### Assigned task
Working from the records below, repeat exactly the lines starting at the line that contains "Al -2.003 8.516 9.229" and ending at the line that contains "Al 4.009 5.652 11.346", inclusive.

### Supplied data
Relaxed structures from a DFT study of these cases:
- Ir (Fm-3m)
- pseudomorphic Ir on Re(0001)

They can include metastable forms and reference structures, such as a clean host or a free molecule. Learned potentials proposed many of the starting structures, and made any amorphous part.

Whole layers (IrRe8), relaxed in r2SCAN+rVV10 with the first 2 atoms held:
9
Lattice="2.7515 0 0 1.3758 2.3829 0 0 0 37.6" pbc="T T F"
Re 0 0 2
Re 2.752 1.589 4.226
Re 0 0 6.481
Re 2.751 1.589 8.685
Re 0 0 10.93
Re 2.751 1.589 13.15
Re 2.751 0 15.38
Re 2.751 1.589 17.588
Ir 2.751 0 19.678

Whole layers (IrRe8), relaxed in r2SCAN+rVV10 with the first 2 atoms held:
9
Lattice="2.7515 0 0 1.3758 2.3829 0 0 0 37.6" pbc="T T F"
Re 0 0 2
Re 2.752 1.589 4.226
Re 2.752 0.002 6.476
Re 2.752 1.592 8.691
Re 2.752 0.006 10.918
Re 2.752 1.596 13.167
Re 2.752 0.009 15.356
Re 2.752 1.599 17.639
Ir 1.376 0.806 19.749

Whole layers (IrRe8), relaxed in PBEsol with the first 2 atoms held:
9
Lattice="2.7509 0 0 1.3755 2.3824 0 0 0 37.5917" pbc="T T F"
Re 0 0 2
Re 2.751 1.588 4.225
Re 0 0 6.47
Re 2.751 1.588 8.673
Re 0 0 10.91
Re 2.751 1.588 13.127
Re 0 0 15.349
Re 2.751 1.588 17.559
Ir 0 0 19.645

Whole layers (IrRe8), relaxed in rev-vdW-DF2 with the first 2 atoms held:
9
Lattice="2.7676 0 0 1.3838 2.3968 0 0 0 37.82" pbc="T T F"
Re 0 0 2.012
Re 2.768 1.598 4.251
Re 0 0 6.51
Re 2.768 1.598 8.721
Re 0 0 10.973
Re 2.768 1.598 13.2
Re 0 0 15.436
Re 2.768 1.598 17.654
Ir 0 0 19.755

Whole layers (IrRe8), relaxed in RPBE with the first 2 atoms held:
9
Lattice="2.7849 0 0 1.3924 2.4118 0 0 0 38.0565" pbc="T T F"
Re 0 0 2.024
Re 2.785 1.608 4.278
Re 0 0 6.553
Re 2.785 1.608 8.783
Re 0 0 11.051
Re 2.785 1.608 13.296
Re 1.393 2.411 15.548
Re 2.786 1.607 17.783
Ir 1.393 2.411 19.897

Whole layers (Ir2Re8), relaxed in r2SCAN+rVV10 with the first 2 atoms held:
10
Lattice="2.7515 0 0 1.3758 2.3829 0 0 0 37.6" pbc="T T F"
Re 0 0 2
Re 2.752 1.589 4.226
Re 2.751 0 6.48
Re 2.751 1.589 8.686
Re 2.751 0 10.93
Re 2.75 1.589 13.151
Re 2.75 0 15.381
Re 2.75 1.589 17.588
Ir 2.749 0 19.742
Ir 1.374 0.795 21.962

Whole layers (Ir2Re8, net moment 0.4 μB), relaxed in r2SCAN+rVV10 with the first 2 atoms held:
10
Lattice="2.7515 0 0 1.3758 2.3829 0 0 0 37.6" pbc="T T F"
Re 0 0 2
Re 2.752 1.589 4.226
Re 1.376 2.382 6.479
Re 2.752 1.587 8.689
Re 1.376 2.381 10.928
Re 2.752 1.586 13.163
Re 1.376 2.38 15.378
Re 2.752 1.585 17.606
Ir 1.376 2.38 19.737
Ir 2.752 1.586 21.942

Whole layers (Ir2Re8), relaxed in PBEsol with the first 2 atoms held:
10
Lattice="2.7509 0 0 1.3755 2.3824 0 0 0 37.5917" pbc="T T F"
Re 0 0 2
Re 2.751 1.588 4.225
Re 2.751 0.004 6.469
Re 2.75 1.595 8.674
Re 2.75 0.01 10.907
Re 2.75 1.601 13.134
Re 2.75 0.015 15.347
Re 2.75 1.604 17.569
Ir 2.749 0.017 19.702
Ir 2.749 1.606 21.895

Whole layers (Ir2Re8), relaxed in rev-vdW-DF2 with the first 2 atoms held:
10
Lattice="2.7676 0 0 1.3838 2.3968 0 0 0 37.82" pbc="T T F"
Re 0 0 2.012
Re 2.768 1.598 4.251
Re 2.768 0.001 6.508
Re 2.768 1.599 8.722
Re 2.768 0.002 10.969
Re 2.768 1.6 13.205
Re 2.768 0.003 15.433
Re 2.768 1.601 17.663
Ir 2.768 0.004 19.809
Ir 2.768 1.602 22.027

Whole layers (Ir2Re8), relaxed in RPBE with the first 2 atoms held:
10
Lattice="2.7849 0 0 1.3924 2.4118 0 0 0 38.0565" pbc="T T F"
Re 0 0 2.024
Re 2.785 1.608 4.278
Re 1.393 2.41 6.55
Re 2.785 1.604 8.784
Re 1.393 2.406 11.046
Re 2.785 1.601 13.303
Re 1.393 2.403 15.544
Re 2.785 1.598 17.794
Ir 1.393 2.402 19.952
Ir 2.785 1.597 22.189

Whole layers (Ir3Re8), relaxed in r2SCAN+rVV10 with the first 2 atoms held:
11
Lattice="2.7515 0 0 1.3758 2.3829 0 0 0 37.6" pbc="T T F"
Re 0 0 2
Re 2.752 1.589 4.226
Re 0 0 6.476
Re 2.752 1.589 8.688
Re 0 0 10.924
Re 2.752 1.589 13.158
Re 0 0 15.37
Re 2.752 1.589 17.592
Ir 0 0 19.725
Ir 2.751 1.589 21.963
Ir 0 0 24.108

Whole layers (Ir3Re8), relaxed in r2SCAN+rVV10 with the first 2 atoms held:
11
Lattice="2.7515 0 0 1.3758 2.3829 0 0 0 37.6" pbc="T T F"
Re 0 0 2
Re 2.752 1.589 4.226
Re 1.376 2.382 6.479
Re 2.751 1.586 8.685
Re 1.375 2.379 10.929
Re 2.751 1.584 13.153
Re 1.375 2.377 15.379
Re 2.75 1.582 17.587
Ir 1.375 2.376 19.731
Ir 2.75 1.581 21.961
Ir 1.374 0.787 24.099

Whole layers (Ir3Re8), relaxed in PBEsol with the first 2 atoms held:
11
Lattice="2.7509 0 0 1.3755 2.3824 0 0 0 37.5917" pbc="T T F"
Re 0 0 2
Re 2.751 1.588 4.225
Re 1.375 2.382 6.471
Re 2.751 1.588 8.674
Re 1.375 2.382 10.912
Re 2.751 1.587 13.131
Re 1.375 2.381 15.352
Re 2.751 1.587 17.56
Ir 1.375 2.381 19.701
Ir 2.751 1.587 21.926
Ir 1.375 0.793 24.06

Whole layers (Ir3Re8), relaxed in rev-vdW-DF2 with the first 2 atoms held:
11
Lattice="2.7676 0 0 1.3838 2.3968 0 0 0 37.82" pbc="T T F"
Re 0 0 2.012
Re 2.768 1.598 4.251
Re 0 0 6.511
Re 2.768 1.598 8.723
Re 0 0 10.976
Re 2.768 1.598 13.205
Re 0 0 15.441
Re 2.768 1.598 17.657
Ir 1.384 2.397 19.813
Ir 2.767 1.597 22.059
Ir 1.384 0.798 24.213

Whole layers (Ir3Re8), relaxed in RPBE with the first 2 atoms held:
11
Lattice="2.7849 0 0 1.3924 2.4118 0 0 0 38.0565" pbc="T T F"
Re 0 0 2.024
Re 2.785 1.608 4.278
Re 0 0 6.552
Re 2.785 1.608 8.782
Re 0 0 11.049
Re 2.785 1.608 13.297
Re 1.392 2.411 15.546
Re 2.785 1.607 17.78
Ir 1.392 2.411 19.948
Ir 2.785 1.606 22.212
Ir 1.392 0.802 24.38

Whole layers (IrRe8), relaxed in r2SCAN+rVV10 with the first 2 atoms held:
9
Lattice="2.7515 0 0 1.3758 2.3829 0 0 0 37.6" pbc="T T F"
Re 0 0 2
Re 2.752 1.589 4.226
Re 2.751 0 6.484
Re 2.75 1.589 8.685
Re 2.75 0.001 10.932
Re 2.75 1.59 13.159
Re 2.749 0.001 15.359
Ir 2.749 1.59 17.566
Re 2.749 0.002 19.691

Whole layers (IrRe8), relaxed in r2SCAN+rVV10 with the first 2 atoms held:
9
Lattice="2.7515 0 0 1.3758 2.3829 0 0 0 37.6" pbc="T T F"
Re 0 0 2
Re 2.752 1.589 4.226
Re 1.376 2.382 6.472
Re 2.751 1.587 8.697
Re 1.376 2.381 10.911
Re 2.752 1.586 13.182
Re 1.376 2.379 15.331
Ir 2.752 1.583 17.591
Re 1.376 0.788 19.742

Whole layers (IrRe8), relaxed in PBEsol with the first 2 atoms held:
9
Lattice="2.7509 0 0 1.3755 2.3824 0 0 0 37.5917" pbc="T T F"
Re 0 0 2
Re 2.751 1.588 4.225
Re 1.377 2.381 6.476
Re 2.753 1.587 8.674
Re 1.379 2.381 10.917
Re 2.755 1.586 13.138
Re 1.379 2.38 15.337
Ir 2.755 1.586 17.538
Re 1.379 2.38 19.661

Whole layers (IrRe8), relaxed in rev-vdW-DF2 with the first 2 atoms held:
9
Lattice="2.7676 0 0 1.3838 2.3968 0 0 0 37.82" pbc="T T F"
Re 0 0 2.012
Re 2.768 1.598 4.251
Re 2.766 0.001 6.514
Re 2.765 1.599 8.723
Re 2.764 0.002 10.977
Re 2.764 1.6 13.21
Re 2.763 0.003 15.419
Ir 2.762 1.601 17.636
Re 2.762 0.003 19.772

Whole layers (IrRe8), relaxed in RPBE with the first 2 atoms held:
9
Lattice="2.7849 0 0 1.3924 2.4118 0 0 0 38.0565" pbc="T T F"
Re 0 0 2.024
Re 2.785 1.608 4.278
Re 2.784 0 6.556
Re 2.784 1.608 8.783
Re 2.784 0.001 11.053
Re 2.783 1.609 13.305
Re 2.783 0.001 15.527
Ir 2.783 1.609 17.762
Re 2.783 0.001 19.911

==

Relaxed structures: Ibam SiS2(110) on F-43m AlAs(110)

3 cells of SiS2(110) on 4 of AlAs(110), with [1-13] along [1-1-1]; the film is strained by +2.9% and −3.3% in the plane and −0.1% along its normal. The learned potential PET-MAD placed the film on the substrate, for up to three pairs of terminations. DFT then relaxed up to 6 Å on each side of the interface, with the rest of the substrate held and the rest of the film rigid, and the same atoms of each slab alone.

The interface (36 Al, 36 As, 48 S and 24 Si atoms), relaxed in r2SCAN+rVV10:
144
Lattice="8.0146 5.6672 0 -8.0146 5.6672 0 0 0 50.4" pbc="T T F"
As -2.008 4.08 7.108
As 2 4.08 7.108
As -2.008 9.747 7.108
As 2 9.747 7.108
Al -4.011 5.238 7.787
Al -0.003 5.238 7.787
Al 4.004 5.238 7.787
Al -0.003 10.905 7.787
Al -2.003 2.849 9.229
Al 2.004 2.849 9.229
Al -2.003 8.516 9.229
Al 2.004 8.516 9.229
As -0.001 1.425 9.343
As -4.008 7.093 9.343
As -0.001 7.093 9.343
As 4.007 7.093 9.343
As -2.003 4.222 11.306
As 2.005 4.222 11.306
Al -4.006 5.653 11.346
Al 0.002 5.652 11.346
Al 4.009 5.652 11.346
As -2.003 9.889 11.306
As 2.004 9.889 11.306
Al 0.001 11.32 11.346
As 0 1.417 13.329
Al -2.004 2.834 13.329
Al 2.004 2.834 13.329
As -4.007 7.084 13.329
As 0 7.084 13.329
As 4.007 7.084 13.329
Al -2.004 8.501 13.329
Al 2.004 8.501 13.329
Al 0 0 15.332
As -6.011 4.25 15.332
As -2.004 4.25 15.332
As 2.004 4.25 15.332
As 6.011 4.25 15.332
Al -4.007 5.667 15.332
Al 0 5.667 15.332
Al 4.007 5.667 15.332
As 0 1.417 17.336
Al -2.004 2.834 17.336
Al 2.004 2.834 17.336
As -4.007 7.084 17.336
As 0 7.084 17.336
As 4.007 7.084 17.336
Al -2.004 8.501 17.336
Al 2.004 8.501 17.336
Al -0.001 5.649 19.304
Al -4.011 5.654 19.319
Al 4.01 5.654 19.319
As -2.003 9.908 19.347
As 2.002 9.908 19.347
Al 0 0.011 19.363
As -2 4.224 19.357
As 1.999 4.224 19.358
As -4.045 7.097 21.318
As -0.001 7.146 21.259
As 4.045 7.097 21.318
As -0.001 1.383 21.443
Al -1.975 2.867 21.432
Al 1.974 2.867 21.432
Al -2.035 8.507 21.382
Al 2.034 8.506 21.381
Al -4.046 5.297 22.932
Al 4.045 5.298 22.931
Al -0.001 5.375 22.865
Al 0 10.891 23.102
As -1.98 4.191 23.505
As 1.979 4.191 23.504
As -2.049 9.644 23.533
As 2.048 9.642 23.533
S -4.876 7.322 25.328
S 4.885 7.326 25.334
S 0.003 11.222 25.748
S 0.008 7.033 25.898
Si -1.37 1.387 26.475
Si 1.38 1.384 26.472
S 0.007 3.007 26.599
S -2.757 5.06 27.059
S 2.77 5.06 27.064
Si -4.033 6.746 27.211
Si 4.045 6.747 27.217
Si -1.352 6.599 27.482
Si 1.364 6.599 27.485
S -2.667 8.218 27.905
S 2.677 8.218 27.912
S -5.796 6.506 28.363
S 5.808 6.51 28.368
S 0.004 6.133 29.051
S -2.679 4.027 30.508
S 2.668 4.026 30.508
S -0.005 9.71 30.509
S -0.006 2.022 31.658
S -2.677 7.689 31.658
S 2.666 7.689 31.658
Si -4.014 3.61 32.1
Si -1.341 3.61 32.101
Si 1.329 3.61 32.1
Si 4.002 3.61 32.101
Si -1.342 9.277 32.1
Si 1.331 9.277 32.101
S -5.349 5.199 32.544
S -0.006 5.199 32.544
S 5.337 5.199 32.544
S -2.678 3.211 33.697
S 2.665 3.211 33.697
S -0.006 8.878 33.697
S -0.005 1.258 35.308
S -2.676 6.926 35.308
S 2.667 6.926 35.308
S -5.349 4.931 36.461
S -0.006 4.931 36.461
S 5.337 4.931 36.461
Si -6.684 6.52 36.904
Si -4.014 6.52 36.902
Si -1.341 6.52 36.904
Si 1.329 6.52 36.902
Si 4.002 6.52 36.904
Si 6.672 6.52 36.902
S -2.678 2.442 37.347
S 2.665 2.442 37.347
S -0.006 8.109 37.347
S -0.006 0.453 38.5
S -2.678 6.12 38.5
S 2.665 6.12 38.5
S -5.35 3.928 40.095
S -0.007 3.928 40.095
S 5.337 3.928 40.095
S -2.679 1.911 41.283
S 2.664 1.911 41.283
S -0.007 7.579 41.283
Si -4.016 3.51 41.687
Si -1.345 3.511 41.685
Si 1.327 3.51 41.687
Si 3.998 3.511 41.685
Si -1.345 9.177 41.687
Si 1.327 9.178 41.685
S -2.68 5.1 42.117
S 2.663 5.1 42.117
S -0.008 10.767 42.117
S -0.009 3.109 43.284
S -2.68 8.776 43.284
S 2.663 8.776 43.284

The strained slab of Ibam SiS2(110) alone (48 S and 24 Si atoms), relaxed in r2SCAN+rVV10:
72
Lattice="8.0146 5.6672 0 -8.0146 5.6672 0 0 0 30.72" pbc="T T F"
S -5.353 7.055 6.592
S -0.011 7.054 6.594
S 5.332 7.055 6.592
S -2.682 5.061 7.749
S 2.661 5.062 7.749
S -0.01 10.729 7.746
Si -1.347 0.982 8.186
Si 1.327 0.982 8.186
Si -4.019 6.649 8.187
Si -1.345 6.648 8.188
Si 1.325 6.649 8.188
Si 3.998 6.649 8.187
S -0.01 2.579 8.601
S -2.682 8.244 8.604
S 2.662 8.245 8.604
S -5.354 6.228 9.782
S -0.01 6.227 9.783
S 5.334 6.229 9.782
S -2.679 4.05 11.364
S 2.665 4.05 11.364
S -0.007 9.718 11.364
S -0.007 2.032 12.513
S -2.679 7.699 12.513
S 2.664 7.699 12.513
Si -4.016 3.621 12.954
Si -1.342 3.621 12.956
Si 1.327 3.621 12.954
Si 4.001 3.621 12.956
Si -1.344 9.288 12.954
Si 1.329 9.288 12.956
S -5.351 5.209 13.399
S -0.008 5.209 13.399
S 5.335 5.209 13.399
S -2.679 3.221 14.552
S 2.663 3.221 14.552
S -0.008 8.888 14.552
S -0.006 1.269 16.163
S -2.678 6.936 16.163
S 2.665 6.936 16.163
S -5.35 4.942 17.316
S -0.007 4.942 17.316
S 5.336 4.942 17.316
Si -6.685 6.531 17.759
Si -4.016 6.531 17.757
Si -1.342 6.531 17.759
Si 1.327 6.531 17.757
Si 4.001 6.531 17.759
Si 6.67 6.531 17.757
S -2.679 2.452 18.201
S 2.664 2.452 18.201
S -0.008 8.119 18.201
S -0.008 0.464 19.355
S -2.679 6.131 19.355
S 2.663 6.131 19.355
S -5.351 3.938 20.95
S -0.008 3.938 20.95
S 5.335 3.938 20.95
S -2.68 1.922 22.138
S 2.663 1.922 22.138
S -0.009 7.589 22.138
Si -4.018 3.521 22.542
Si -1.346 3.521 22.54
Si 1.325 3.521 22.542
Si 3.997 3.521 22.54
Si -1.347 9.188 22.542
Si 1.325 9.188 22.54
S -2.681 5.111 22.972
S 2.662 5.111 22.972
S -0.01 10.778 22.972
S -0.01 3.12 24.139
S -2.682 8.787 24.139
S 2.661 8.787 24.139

### Output for this task
Al -2.003 8.516 9.229
Al 2.004 8.516 9.229
As -0.001 1.425 9.343
As -4.008 7.093 9.343
As -0.001 7.093 9.343
As 4.007 7.093 9.343
As -2.003 4.222 11.306
As 2.005 4.222 11.306
Al -4.006 5.653 11.346
Al 0.002 5.652 11.346
Al 4.009 5.652 11.346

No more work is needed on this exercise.